## Try it
Starting with the line that contains "400 °C of 0.6." and stopping after the line that contains "Calculations on H₂O adsorbed", copy the entries below exactly. Include nothing else.
# # # # # # #
With detailed balance with unit sticking on r2SCAN+rVV10//rev-vdW-DF2, we obtain for HMe-amd adsorbed on Al/Rh-terminated RhAl(110) (HMe-amd: N,N'-dimethylacetamidine) (remark: the same calculation in rev-vdW-DF2 missed its lab check on binding energies) a log10(k_des/s⁻¹) at 200 °C of 4.0, a log10(k_des/s⁻¹) at 300 °C of 6.8 and a log10(k_des/s⁻¹) at 400 °C of 8.7.

Calculations on H₂ adsorbed on the Mo (111) facet with detailed balance with unit sticking on rev-vdW-DF2 (remark: this method missed its lab check on binding energies) yield a log10(k_des/s⁻¹) at 200 °C of 12.4, a log10(k_des/s⁻¹) at 300 °C of 12.8 and a log10(k_des/s⁻¹) at 400 °C of 13.0.

With detailed balance with unit sticking on rev-vdW-DF2, we obtain for cyclo-C(CH₂)CHCHCHCH_ads at the Ru(0001) surface (remark: this method missed its lab check on binding energies) a log10(k_des/s⁻¹) at 200 °C of -21.9, a log10(k_des/s⁻¹) at 300 °C of -14.9 and a log10(k_des/s⁻¹) at 400 °C of -10.0.

Calculations on CH₂CHCHCH₂ adsorbed on the Rh (111) facet with detailed balance with unit sticking on r2SCAN+rVV10//rev-vdW-DF2 (remark: the same calculation in rev-vdW-DF2 missed its lab check on binding energies; the slab's lower magnetic state isn't used) yield a log10(k_des/s⁻¹) at 200 °C of -10.5, a log10(k_des/s⁻¹) at 300 °C of -5.5 and a log10(k_des/s⁻¹) at 400 °C of -2.1.

With detailed balance with unit sticking on optB88-vdW//rev-vdW-DF2, we obtain for AlF₃ on Al/Ni-terminated NiAl(110) (remark: the same calculation in rev-vdW-DF2 missed its lab check on binding energies) a log10(k_des/s⁻¹) at 200 °C of -3.3, a log10(k_des/s⁻¹) at 300 °C of 0.2 and a log10(k_des/s⁻¹) at 400 °C of 2.6.

Calculations on PH₃* on mixed Ru/Si-terminated RuSi(110) (CsCl structure) with detailed balance with unit sticking on rev-vdW-DF2 (remark: this method missed its lab check on binding energies; some starts fell apart, so it may be short-lived) yield a log10(k_des/s⁻¹) at 200 °C of 1.1, a log10(k_des/s⁻¹) at 300 °C of 3.6 and a log10(k_des/s⁻¹) at 400 °C of 5.3.

With detailed balance with unit sticking on r2SCAN+rVV10//rev-vdW-DF2, we obtain for CH2NH adsorbed on Al/Sc-terminated Al3Sc(111) (remark: the same calculation in rev-vdW-DF2 missed its lab check on binding energies) a log10(k_des/s⁻¹) at 200 °C of -6.5, a log10(k_des/s⁻¹) at 300 °C of -2.3 and a log10(k_des/s⁻¹) at 400 °C of 0.6.

Calculations on CH₃I adsorbed on the Si-terminated CoSi₂(111) surface with detailed balance with unit sticking on optB88-vdW//rev-vdW-DF2 (remark: the same calculation in rev-vdW-DF2 missed its lab check on binding energies) yield a log10(k_des/s⁻¹) at 200 °C of 11.3, a log10(k_des/s⁻¹) at 300 °C of 11.9 and a log10(k_des/s⁻¹) at 400 °C of 12.3.

Calculations on H2 adsorbed on Si-terminated IrSi(011) (axes b < a < c) with detailed balance with unit sticking on rev-vdW-DF2 (remark: this method missed its lab check on binding energies) yield a log10(k_des/s⁻¹) at 200 °C of 11.8, a log10(k_des/s⁻¹) at 300 °C of 11.7 and a log10(k_des/s⁻¹) at 400 °C of 11.6.

With detailed balance with unit sticking on optB88-vdW//rev-vdW-DF2, we obtain for SiCl₂F₂ adsorbed on the Si-terminated NiSi₂(111) surface (remark: the same calculation in rev-vdW-DF2 missed its lab check on binding energies) a log10(k_des/s⁻¹) at 200 °C of 12.2, a log10(k_des/s⁻¹) at 300 °C of 12.8 and a log10(k_des/s⁻¹) at 400 °C of 13.1.

With detailed balance with unit sticking on rev-vdW-DF2, we obtain for SiF₃I on Si-terminated MnP-type RhSi(011), axes b < a < c (remark: this method missed its lab check on binding energies) a log10(k_des/s⁻¹) at 200 °C of 11.9, a log10(k_des/s⁻¹) at 300 °C of 12.5 and a log10(k_des/s⁻¹) at 400 °C of 12.9.

Calculations on H₂O adsorbed on the Al-terminated RuAl(100) surface with detailed balance with unit sticking on optB88-vdW//rev-vdW-DF2 (remark: the same calculation in rev-vdW-DF2 missed its lab check on binding energies) yield a log10(k_des/s⁻¹) at 200 °C of 9.6, a log10(k_des/s⁻¹) at 300 °C of 10.5 and a log10(k_des/s⁻¹) at 400 °C of 11.1.

Calculations on CH₂CHCHCCH₂* on Si-terminated PtSi(011) (setting with b < a < c) with detailed balance with unit sticking on RPBE//rev-vdW-DF2 (remark: the same calculation in rev-vdW-DF2 missed its lab check on binding energies) yield a log10(k_des/s⁻¹) at 200 °C of -1.7, a log10(k_des/s⁻¹) at 300 °C of 1.8 and a log10(k_des/s⁻¹) at 400 °C of 4.3.

With detailed balance with unit sticking on optB88-vdW//rev-vdW-DF2, we obtain for Si₂Cl₆ adsorbed on the Si-terminated Mo₃Si(110) surface (remark: the same calculation in rev-vdW-DF2 missed its lab check on binding energies) a log10(k_des/s⁻¹) at 200 °C of 10.0, a log10(k_des/s⁻¹) at 300 °C of 11.2 and a log10(k_des/s⁻¹) at 400 °C of 12.0.

With detailed balance with unit sticking on optB88-vdW//rev-vdW-DF2, we obtain for CH₃CH(CH₃)OH adsorbed on the Cu (111) facet (remark: the same calculation in rev-vdW-DF2 missed its lab check on binding energies) a log10(k_des/s⁻¹) at 200 °C of 10.1, a log10(k_des/s⁻¹) at 300 °C of 11.1 and a log10(k_des/s⁻¹) at 400 °C of 11.8.

Calculations on CF₃C(O)CCOH adsorbed on the Ir (211) facet with detailed balance with unit sticking on RPBE//rev-vdW-DF2 (remark: the same calculation in rev-vdW-DF2 missed its lab check on binding energies) yield a log10(k_des/s⁻¹) at 200 °C of -8.0, a log10(k_des/s⁻¹) at 300 °C of -3.1 and a log10(k_des/s⁻¹) at 400 °C of 0.3.

Calculations on C₂H₄ adsorbed on the Co (0001) facet with detailed balance with unit sticking on rev-vdW-DF2 (remark: this method missed its lab check on binding energies) yield a log10(k_des/s⁻¹) at 200 °C of 4.5, a log10(k_des/s⁻¹) at 300 °C of 6.6 and a log10(k_des/s⁻¹) at 400 °C of 8.0.

Calculations on H₂O* on Si-terminated t-MoSi₂(112) with detailed balance with unit sticking on rev-vdW-DF2 (remark: this method missed its lab check on binding energies) yield a log10(k_des/s⁻¹) at 200 °C of 11.1, a log10(k_des/s⁻¹) at 300 °C of 11.7 and a log10(k_des/s⁻¹) at 400 °C of 12.1.

Calculations on CH₃CHO on Ni/Si-terminated NiSi(111) with detailed balance with unit sticking on r2SCAN+rVV10//rev-vdW-DF2 (remark: the same calculation in rev-vdW-DF2 missed its lab check on binding energies) yield a log10(k_des/s⁻¹) at 200 °C of -5.3, a log10(k_des/s⁻¹) at 300 °C of -1.3 and a log10(k_des/s⁻¹) at 400 °C of 1.5.

Calculations on HF/β-Mo₂N(001) (mixed Mo/N termination) with detailed balance with unit sticking on rev-vdW-DF2 (remark: this method missed its lab check on binding energies) yield a log10(k_des/s⁻¹) at 200 °C of 9.6, a log10(k_des/s⁻¹) at 300 °C of 10.4 and a log10(k_des/s⁻¹) at 400 °C of 11.0.

Calculations on C₂H₂* on Si-terminated t-WSi₂(112) with detailed balance with unit sticking on RPBE//rev-vdW-DF2 (remark: the same calculation in rev-vdW-DF2 missed its lab check on binding energies) yield a log10(k_des/s⁻¹) at 200 °C of 1.2, a log10(k_des/s⁻¹) at 300 °C of 4.0 and a log10(k_des/s⁻¹) at 400 °C of 6.0.

Calculations on HCHO adsorbed on the Al-terminated Al₃Ti(110) surface with detailed balance with unit sticking on r2SCAN+rVV10//rev-vdW-DF2 (remark: the same calculation in rev-vdW-DF2 missed its lab check on binding energies) yield a log10(k_des/s⁻¹) at 200 °C of 0.2, a log10(k_des/s⁻¹) at 300 °C of 3.1 and a log10(k_des/s⁻¹) at 400 °C of 5.2.

Calculations on SiF₃N(CH₃)₂ adsorbed on the Si-terminated TaSi₂(101̄2) surface with detailed balance with unit sticking on r2SCAN+rVV10//rev-vdW-DF2 (remark: the same calculation in rev-vdW-DF2 missed its lab check on binding energies) yield a log10(k_des/s⁻¹) at 200 °C of 11.3, a log10(k_des/s⁻¹) at 300 °C of 12.3 and a log10(k_des/s⁻¹) at 400 °C of 12.9.

Calculations on N₂ adsorbed on θ-CuAl₂(001) with Al termination with detailed balance with unit sticking on rev-vdW-DF2 (remark: this method missed its lab check on binding energies; the surface itself rearranges) yield a log10(k_des/s⁻¹) at 200 °C of 12.2, a log10(k_des/s⁻¹) at 300 °C of 13.0 and a log10(k_des/s⁻¹) at 400 °C of 13.5.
# # # # # # #
## Reply
With detailed balance with unit sticking on r2SCAN+rVV10//rev-vdW-DF2, we obtain for CH2NH adsorbed on Al/Sc-terminated Al3Sc(111) (remark: the same calculation in rev-vdW-DF2 missed its lab check on binding energies) a log10(k_des/s⁻¹) at 200 °C of -6.5, a log10(k_des/s⁻¹) at 300 °C of -2.3 and a log10(k_des/s⁻¹) at 400 °C of 0.6.

Calculations on CH₃I adsorbed on the Si-terminated CoSi₂(111) surface with detailed balance with unit sticking on optB88-vdW//rev-vdW-DF2 (remark: the same calculation in rev-vdW-DF2 missed its lab check on binding energies) yield a log10(k_des/s⁻¹) at 200 °C of 11.3, a log10(k_des/s⁻¹) at 300 °C of 11.9 and a log10(k_des/s⁻¹) at 400 °C of 12.3.

Calculations on H2 adsorbed on Si-terminated IrSi(011) (axes b < a < c) with detailed balance with unit sticking on rev-vdW-DF2 (remark: this method missed its lab check on binding energies) yield a log10(k_des/s⁻¹) at 200 °C of 11.8, a log10(k_des/s⁻¹) at 300 °C of 11.7 and a log10(k_des/s⁻¹) at 400 °C of 11.6.

With detailed balance with unit sticking on optB88-vdW//rev-vdW-DF2, we obtain for SiCl₂F₂ adsorbed on the Si-terminated NiSi₂(111) surface (remark: the same calculation in rev-vdW-DF2 missed its lab check on binding energies) a log10(k_des/s⁻¹) at 200 °C of 12.2, a log10(k_des/s⁻¹) at 300 °C of 12.8 and a log10(k_des/s⁻¹) at 400 °C of 13.1.

With detailed balance with unit sticking on rev-vdW-DF2, we obtain for SiF₃I on Si-terminated MnP-type RhSi(011), axes b < a < c (remark: this method missed its lab check on binding energies) a log10(k_des/s⁻¹) at 200 °C of 11.9, a log10(k_des/s⁻¹) at 300 °C of 12.5 and a log10(k_des/s⁻¹) at 400 °C of 12.9.

Calculations on H₂O adsorbed on the Al-terminated RuAl(100) surface with detailed balance with unit sticking on optB88-vdW//rev-vdW-DF2 (remark: the same calculation in rev-vdW-DF2 missed its lab check on binding energies) yield a log10(k_des/s⁻¹) at 200 °C of 9.6, a log10(k_des/s⁻¹) at 300 °C of 10.5 and a log10(k_des/s⁻¹) at 400 °C of 11.1.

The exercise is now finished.